(INSTRUCTIONS FOR THE TASK)
From the first line to the last, return the data exactly as it stands.

[Start of section]

ML estimates:

Bi1 Ga1 La4 O1 (Cmcm), (001)-oriented surface
functional: ML-RPBE
RPBE ΔE_ads(*C): 2.2 eV

SrHfO3/LaAl0.5Ga0.5O3 on BaZr0.75Ti0.25O3(001)
functional: an ML model of a dielectric-dependent hybrid with spin–orbit coupling
remark: this method failed a lab check
valence band step from LaAl0.5Ga0.5O3 to SrHfO3: -0.6 eV

1L Bi2Te3 contacted by Bi(01-12)
functional: ML-r2SCAN+rVV10
ideal work of separation (unrelaxed): 0.3 J/m^2

Fe2 Mo1 Te6 (Cm), neutral missing Te atom, Te-rich chemical potentials
functional: ML-r2SCAN+rVV10
formation energy: 1.7 eV

Zr2PdAl2 (P4/mbm)
functional: ML-r²SCAN
heat of formation: -0.7 eV per atom

Y7ScNb8O32 (C2), (42-3) surface, from the bulk band edges
functional: ML-HSE
ionization energy: 8.1 eV

Ca4 Zn15 (R-3m), (01-12)-oriented surface
functional: ML-r²SCAN
workfunction: 3.4 eV

C1 S1 Y2 (R-3m)
functional: ML-HSE
predicted energy band gap: 0.3 eV

ordered ZnSe0.5S0.5 (P3m1)
functional: ML-HSE06 with spin-orbit coupling
predicted energy band gap: 2.6 eV

GaAs0.125P0.625Sb0.25/In0.125Al0.875As on Si0.875Sn0.125(001)
functional: ML-HSE06 with spin–orbit coupling
remark: this method failed a lab check
valence band step from In0.125Al0.875As to GaAs0.125P0.625Sb0.25: 0.5 eV

ordered La2Se0.5S2.5 (Immm), (011)-oriented surface
functional: ML-r2SCAN+rVV10
ionization energy: 5.9 eV

Nb, Rh at infinite dilution
functional: ML-r²SCAN
impurity solution energy relative to its pure element: -1.4 eV

H1 Li2 P1 Sr1 (Cmcm)
functional: ML-HSE
predicted energy band gap: 2.0 eV

La2S3 (Fddd), (100) surface
functional: ML-r2SCAN+rVV10
ionization energy: 5.4 eV

Th5N6 (C2/m), (131) surface
functional: ML-r²SCAN
ΔE_H* (r2SCAN): -0.5 eV

amorphous GaSiAsTe (atomic ratio Ga:Si:As:Te = 14:10:31:45)
functional: ML-HSE
remark: a learned potential made the glass
predicted gap without tail states: 1.6 eV

BaIn5Ir2PdRu (P3)
functional: ML-r²SCAN
bulk modulus: 87 GPa

BaLa3As3S (P2/m)
functional: ML-r2SCAN+rVV10
bulk modulus: 62 GPa

1L BiOI contacted by ZrTe2
functional: ML-r2SCAN+rVV10 with HSE06 band edges
remark: this method failed a lab check
n-SBH: 0.2 eV

Ni1 Si2 Zr2 (P4/mbm), (201)-oriented surface
functional: ML-r²SCAN
surface energy per unit area: 1.9 J/m^2

Ge7 Hf6 Sc1 Ti1 (P2_1/c), (10-1)-oriented surface
functional: ML-r²SCAN
workfunction: 4.0 eV

Cu3 Se4 (P3)
functional: ML-HSE
predicted energy band gap: 0.0 eV

Sr8Mn7HgF40 (P21/c)
functional: ML-HSE
high-frequency dielectric constant: 2.4

NiB/AlSb(110) interface
functional: ML-r²SCAN
interfacial energy per unit area (γ_int): 0.6 J/m^2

[End of section]

(THE ANSWER)
ML estimates:

Bi1 Ga1 La4 O1 (Cmcm), (001)-oriented surface
functional: ML-RPBE
RPBE ΔE_ads(*C): 2.2 eV

SrHfO3/LaAl0.5Ga0.5O3 on BaZr0.75Ti0.25O3(001)
functional: an ML model of a dielectric-dependent hybrid with spin–orbit coupling
remark: this method failed a lab check
valence band step from LaAl0.5Ga0.5O3 to SrHfO3: -0.6 eV

1L Bi2Te3 contacted by Bi(01-12)
functional: ML-r2SCAN+rVV10
ideal work of separation (unrelaxed): 0.3 J/m^2

Fe2 Mo1 Te6 (Cm), neutral missing Te atom, Te-rich chemical potentials
functional: ML-r2SCAN+rVV10
formation energy: 1.7 eV

Zr2PdAl2 (P4/mbm)
functional: ML-r²SCAN
heat of formation: -0.7 eV per atom

Y7ScNb8O32 (C2), (42-3) surface, from the bulk band edges
functional: ML-HSE
ionization energy: 8.1 eV

Ca4 Zn15 (R-3m), (01-12)-oriented surface
functional: ML-r²SCAN
workfunction: 3.4 eV

C1 S1 Y2 (R-3m)
functional: ML-HSE
predicted energy band gap: 0.3 eV

ordered ZnSe0.5S0.5 (P3m1)
functional: ML-HSE06 with spin-orbit coupling
predicted energy band gap: 2.6 eV

GaAs0.125P0.625Sb0.25/In0.125Al0.875As on Si0.875Sn0.125(001)
functional: ML-HSE06 with spin–orbit coupling
remark: this method failed a lab check
valence band step from In0.125Al0.875As to GaAs0.125P0.625Sb0.25: 0.5 eV

ordered La2Se0.5S2.5 (Immm), (011)-oriented surface
functional: ML-r2SCAN+rVV10
ionization energy: 5.9 eV

Nb, Rh at infinite dilution
functional: ML-r²SCAN
impurity solution energy relative to its pure element: -1.4 eV

H1 Li2 P1 Sr1 (Cmcm)
functional: ML-HSE
predicted energy band gap: 2.0 eV

La2S3 (Fddd), (100) surface
functional: ML-r2SCAN+rVV10
ionization energy: 5.4 eV

Th5N6 (C2/m), (131) surface
functional: ML-r²SCAN
ΔE_H* (r2SCAN): -0.5 eV

amorphous GaSiAsTe (atomic ratio Ga:Si:As:Te = 14:10:31:45)
functional: ML-HSE
remark: a learned potential made the glass
predicted gap without tail states: 1.6 eV

BaIn5Ir2PdRu (P3)
functional: ML-r²SCAN
bulk modulus: 87 GPa

BaLa3As3S (P2/m)
functional: ML-r2SCAN+rVV10
bulk modulus: 62 GPa

1L BiOI contacted by ZrTe2
functional: ML-r2SCAN+rVV10 with HSE06 band edges
remark: this method failed a lab check
n-SBH: 0.2 eV

Ni1 Si2 Zr2 (P4/mbm), (201)-oriented surface
functional: ML-r²SCAN
surface energy per unit area: 1.9 J/m^2

Ge7 Hf6 Sc1 Ti1 (P2_1/c), (10-1)-oriented surface
functional: ML-r²SCAN
workfunction: 4.0 eV

Cu3 Se4 (P3)
functional: ML-HSE
predicted energy band gap: 0.0 eV

Sr8Mn7HgF40 (P21/c)
functional: ML-HSE
high-frequency dielectric constant: 2.4

NiB/AlSb(110) interface
functional: ML-r²SCAN
interfacial energy per unit area (γ_int): 0.6 J/m^2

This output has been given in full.